### Your goal
Return, word for word, the lines of the listing below from the one with "C 7.69 4.44 5.666" through the one with "C 6.152 5.328 8.178", and no other lines.
+===+
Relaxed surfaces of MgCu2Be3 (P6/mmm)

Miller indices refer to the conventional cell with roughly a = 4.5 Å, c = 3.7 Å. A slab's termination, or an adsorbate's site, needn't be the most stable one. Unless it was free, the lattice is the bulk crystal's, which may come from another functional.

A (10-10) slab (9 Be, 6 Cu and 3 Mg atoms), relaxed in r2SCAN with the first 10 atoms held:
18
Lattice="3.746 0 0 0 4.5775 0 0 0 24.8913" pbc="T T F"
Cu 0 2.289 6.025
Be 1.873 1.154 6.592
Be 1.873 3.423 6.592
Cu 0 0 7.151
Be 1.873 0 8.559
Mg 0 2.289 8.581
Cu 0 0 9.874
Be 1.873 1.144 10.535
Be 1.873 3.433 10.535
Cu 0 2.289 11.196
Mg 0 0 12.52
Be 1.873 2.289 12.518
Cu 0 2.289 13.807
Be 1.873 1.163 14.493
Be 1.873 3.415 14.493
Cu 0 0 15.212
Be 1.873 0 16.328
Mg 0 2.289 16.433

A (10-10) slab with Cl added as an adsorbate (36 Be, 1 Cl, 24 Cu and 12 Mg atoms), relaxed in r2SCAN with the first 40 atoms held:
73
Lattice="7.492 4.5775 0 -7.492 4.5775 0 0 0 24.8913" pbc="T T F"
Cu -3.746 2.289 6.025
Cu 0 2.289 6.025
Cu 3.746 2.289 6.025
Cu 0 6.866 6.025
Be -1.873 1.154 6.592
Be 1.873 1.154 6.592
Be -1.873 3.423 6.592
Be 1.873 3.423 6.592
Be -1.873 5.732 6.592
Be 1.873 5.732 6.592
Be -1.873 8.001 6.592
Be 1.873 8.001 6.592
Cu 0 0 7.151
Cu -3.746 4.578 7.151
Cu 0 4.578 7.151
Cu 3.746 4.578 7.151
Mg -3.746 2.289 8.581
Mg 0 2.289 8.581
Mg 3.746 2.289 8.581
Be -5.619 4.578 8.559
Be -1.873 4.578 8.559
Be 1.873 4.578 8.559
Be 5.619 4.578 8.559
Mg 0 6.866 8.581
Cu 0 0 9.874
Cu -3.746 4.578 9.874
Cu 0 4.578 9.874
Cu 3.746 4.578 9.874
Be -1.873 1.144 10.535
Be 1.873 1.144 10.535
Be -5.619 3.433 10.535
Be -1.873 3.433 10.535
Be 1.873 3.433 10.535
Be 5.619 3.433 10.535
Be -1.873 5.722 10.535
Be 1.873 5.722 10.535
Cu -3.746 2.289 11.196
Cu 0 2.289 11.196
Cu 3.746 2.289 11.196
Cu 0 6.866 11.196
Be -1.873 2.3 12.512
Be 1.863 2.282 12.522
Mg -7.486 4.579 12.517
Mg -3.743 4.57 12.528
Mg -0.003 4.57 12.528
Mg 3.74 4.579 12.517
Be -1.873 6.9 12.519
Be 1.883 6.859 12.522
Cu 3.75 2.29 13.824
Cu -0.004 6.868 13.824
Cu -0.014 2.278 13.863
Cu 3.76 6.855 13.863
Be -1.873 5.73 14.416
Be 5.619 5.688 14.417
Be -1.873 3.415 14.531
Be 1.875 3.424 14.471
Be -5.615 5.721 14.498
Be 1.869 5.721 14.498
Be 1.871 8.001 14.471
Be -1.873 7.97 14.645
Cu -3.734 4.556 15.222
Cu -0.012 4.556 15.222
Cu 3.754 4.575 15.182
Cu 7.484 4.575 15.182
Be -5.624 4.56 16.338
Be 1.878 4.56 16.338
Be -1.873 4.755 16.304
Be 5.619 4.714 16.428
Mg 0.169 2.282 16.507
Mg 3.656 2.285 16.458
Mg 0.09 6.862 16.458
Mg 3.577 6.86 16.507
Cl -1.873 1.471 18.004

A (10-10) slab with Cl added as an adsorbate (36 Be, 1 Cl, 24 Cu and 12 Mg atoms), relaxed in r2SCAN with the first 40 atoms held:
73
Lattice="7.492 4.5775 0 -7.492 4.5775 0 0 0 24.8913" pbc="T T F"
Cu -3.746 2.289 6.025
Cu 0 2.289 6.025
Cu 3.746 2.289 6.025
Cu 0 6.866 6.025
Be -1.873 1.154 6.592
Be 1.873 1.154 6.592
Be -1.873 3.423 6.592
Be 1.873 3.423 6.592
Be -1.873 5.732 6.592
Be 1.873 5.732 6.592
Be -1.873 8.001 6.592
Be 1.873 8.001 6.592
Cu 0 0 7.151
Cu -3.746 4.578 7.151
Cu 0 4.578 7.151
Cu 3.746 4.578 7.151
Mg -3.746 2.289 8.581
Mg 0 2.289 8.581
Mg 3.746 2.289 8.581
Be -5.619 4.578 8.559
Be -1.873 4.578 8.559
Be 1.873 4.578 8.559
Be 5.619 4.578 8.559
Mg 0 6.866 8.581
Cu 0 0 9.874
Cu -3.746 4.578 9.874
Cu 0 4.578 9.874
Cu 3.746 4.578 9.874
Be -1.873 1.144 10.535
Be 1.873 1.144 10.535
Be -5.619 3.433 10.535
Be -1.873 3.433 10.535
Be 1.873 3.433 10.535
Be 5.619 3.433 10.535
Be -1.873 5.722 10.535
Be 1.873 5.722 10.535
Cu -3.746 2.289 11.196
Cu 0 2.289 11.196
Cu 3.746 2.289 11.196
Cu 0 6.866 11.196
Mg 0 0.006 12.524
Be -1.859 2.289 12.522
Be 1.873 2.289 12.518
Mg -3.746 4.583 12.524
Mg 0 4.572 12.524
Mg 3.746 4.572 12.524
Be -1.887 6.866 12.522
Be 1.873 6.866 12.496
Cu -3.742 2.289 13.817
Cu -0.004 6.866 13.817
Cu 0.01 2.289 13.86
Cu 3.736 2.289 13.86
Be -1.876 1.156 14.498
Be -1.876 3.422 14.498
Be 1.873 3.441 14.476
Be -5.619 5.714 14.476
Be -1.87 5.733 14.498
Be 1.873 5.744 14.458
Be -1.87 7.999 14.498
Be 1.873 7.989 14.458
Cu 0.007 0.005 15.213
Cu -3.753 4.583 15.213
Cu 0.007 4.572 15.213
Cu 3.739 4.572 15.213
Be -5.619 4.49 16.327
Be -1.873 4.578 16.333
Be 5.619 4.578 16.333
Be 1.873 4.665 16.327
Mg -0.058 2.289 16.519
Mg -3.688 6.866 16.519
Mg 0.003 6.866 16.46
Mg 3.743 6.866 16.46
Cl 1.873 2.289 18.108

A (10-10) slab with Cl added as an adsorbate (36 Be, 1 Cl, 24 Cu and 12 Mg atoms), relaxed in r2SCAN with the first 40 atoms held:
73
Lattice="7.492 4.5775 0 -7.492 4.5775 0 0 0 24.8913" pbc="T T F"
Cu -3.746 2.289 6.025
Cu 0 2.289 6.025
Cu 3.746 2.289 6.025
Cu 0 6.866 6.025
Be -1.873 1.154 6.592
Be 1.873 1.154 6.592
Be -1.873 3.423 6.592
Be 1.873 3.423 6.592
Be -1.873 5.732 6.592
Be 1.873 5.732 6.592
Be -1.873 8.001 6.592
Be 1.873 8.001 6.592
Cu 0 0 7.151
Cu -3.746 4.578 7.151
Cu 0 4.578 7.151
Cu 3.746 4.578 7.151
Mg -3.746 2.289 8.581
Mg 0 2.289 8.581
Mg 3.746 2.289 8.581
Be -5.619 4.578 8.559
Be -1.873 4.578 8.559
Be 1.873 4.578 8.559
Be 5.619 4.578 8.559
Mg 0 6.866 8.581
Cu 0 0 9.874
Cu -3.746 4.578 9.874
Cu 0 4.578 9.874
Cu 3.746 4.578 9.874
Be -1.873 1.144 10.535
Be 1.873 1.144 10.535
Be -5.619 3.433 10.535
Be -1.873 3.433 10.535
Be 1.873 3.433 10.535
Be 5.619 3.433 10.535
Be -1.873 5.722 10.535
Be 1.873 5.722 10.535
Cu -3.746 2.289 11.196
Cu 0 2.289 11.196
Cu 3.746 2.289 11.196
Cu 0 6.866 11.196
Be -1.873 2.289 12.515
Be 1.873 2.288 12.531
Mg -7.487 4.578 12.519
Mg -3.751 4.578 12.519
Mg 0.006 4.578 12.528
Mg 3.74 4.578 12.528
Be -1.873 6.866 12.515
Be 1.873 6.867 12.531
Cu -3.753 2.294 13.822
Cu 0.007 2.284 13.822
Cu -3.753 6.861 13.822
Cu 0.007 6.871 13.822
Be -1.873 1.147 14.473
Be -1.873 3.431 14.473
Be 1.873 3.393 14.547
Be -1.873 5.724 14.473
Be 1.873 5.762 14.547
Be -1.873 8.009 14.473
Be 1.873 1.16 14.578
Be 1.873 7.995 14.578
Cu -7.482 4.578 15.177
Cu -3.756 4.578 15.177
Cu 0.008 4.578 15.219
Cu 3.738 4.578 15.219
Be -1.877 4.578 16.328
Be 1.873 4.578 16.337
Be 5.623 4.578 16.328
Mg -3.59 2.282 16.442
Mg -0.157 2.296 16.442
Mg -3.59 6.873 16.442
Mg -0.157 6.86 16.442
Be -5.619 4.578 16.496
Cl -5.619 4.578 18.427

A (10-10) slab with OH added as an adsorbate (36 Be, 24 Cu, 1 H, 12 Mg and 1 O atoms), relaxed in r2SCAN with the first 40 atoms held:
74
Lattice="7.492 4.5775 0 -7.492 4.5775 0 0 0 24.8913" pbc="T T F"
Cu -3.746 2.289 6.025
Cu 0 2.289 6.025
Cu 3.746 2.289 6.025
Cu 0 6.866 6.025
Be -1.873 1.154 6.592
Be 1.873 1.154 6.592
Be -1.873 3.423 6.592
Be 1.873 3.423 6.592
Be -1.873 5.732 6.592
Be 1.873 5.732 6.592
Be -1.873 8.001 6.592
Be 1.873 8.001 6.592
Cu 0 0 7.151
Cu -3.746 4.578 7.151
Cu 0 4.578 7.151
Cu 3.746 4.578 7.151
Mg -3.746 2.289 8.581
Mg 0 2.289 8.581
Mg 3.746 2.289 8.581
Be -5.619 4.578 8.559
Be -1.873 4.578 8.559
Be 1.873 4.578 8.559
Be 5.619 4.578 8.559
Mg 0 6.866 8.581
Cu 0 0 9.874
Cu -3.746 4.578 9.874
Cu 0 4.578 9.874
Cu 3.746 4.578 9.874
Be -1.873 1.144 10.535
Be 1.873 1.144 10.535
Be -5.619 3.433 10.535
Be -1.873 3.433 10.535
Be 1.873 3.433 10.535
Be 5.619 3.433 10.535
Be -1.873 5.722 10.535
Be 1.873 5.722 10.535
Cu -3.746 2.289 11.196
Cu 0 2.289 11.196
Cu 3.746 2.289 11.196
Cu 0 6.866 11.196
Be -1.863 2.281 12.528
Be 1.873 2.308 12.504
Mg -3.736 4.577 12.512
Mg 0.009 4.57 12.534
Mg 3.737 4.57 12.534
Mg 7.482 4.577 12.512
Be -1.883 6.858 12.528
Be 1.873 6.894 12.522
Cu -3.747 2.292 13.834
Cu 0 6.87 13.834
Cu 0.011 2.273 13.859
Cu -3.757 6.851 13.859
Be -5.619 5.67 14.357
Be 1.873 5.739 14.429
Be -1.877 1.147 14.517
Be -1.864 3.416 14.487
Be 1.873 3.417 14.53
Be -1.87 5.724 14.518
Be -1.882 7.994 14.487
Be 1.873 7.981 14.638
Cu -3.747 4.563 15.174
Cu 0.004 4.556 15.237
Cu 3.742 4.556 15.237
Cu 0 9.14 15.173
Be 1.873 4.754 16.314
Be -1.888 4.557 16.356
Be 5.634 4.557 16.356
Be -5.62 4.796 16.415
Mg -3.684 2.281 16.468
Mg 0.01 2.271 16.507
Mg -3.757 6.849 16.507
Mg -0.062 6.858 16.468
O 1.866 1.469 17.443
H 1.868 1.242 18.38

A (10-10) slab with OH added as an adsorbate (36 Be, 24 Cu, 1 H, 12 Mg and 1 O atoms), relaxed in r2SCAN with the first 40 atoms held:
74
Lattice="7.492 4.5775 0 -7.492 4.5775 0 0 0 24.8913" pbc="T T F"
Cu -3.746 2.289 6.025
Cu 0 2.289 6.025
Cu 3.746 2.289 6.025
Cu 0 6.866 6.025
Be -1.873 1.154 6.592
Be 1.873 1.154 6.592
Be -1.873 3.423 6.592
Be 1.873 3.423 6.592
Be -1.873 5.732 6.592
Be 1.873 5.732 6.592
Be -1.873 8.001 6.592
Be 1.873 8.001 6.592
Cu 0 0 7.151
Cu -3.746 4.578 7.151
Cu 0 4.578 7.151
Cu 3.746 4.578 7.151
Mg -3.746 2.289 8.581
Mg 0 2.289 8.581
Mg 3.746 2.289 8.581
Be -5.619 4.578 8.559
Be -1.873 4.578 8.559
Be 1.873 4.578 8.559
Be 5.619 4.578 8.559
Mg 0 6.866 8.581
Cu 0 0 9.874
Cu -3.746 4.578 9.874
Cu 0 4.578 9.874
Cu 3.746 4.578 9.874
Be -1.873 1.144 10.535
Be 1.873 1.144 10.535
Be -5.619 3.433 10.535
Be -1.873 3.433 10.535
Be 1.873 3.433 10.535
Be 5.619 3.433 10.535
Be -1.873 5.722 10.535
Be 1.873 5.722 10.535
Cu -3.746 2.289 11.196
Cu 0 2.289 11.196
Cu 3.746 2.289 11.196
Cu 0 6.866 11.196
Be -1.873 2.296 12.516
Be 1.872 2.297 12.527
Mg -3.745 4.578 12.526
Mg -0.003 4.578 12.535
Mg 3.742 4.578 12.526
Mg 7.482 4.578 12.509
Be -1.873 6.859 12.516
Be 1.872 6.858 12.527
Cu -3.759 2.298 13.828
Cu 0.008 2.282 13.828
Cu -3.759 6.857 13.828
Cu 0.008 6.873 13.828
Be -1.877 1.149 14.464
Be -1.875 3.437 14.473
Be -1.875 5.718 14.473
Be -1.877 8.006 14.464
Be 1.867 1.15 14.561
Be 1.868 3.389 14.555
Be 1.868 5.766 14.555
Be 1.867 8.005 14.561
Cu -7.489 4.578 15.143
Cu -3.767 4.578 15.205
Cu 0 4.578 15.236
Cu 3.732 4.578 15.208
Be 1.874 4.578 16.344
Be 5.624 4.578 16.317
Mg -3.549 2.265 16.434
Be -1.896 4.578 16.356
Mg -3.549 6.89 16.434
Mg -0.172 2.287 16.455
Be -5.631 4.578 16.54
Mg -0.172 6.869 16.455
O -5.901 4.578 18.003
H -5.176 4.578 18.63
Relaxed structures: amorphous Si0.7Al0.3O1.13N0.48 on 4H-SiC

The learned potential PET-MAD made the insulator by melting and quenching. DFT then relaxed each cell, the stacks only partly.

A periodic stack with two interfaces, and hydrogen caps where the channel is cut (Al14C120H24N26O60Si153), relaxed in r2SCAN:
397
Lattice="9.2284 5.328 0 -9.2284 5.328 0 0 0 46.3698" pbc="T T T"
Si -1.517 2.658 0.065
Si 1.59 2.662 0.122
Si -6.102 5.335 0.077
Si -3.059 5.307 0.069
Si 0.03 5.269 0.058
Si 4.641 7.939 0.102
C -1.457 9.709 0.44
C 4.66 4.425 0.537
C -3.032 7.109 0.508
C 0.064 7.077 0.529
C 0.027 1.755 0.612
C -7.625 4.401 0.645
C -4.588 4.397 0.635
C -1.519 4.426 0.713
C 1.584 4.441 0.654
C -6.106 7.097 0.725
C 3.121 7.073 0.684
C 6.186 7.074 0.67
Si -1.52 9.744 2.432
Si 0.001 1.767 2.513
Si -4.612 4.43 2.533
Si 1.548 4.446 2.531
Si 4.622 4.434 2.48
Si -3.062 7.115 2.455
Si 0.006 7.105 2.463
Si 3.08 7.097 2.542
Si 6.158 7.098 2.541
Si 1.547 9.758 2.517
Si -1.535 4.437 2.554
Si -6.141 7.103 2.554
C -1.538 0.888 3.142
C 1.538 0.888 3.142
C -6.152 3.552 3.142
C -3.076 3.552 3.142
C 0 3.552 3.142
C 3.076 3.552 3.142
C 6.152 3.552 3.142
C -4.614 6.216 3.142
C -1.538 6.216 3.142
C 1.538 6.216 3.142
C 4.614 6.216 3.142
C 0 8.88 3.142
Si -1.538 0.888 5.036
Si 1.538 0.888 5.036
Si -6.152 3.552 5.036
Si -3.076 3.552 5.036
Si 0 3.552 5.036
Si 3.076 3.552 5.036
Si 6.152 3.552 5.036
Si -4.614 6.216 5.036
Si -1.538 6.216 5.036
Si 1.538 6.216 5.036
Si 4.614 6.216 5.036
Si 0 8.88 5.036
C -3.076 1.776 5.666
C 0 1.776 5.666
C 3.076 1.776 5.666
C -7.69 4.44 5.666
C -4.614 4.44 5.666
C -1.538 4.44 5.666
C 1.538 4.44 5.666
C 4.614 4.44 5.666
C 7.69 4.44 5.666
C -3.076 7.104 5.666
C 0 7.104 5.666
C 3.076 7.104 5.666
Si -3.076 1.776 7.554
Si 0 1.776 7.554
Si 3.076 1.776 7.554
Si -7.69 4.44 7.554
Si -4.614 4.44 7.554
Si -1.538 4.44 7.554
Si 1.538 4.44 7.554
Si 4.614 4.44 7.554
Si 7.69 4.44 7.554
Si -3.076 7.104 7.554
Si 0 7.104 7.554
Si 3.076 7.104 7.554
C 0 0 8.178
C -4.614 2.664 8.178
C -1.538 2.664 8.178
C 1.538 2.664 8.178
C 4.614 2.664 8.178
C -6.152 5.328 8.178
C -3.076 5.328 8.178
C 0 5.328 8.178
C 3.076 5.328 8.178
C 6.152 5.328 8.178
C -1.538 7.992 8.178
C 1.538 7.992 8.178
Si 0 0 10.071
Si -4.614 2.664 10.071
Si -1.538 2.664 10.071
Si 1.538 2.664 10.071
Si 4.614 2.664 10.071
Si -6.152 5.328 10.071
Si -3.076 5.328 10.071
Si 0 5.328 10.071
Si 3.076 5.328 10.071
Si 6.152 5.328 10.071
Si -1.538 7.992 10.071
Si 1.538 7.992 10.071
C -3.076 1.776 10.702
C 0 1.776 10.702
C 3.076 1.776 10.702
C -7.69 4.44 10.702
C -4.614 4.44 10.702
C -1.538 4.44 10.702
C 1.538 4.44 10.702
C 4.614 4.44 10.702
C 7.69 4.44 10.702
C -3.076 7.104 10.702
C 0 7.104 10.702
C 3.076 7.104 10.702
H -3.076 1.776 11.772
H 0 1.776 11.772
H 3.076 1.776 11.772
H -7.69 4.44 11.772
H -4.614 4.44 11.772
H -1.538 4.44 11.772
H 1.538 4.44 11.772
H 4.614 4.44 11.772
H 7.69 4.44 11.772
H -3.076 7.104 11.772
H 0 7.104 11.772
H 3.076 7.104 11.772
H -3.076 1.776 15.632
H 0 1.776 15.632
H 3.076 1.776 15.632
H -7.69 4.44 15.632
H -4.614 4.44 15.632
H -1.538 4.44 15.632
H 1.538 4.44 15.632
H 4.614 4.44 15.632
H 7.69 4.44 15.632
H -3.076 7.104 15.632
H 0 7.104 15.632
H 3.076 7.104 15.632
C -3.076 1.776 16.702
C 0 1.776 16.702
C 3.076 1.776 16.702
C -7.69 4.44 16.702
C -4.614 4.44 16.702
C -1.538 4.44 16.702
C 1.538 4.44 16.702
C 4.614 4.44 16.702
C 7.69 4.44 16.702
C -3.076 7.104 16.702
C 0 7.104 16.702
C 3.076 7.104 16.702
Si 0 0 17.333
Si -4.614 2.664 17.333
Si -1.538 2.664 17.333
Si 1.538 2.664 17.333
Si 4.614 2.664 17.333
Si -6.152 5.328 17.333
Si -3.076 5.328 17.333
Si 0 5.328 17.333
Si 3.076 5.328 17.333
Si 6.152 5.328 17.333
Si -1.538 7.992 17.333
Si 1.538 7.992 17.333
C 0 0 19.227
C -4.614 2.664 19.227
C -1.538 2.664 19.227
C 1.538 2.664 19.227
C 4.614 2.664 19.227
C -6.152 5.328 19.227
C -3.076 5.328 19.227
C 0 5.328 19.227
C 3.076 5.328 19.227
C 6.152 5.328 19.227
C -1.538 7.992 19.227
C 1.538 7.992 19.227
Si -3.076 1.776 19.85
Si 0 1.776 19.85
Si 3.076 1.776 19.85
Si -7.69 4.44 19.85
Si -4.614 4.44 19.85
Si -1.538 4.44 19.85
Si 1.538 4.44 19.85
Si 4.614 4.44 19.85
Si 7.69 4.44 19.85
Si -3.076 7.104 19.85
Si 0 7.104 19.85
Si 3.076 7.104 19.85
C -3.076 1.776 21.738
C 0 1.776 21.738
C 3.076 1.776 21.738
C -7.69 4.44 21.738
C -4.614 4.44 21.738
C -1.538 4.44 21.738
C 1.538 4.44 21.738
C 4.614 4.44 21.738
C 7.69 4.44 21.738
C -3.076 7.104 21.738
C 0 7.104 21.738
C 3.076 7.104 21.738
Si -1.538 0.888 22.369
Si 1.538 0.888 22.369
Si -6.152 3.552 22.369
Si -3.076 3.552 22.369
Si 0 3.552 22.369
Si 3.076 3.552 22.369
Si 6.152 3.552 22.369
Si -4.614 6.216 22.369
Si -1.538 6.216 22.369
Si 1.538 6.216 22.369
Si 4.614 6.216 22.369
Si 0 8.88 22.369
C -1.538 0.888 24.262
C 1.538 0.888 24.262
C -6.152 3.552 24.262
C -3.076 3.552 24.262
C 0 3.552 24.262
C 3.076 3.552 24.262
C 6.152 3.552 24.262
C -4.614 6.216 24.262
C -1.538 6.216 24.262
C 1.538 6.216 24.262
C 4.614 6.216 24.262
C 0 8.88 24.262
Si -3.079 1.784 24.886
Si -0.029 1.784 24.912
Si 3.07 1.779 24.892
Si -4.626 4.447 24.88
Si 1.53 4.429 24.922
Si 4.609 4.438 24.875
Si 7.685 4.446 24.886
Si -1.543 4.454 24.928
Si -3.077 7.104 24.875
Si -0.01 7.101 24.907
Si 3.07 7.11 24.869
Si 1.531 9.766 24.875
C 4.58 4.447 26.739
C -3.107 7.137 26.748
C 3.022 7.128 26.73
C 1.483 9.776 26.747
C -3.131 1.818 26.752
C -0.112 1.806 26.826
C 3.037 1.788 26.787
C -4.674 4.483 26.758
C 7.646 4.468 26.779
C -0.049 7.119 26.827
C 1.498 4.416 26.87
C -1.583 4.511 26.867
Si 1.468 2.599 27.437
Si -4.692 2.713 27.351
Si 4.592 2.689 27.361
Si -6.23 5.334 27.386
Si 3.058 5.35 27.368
+===+
### Answer to this exercise
C 7.69 4.44 5.666
C -3.076 7.104 5.666
C 0 7.104 5.666
C 3.076 7.104 5.666
Si -3.076 1.776 7.554
Si 0 1.776 7.554
Si 3.076 1.776 7.554
Si -7.69 4.44 7.554
Si -4.614 4.44 7.554
Si -1.538 4.44 7.554
Si 1.538 4.44 7.554
Si 4.614 4.44 7.554
Si 7.69 4.44 7.554
Si -3.076 7.104 7.554
Si 0 7.104 7.554
Si 3.076 7.104 7.554
C 0 0 8.178
C -4.614 2.664 8.178
C -1.538 2.664 8.178
C 1.538 2.664 8.178
C 4.614 2.664 8.178
C -6.152 5.328 8.178
C -3.076 5.328 8.178
C 0 5.328 8.178
C 3.076 5.328 8.178
C 6.152 5.328 8.178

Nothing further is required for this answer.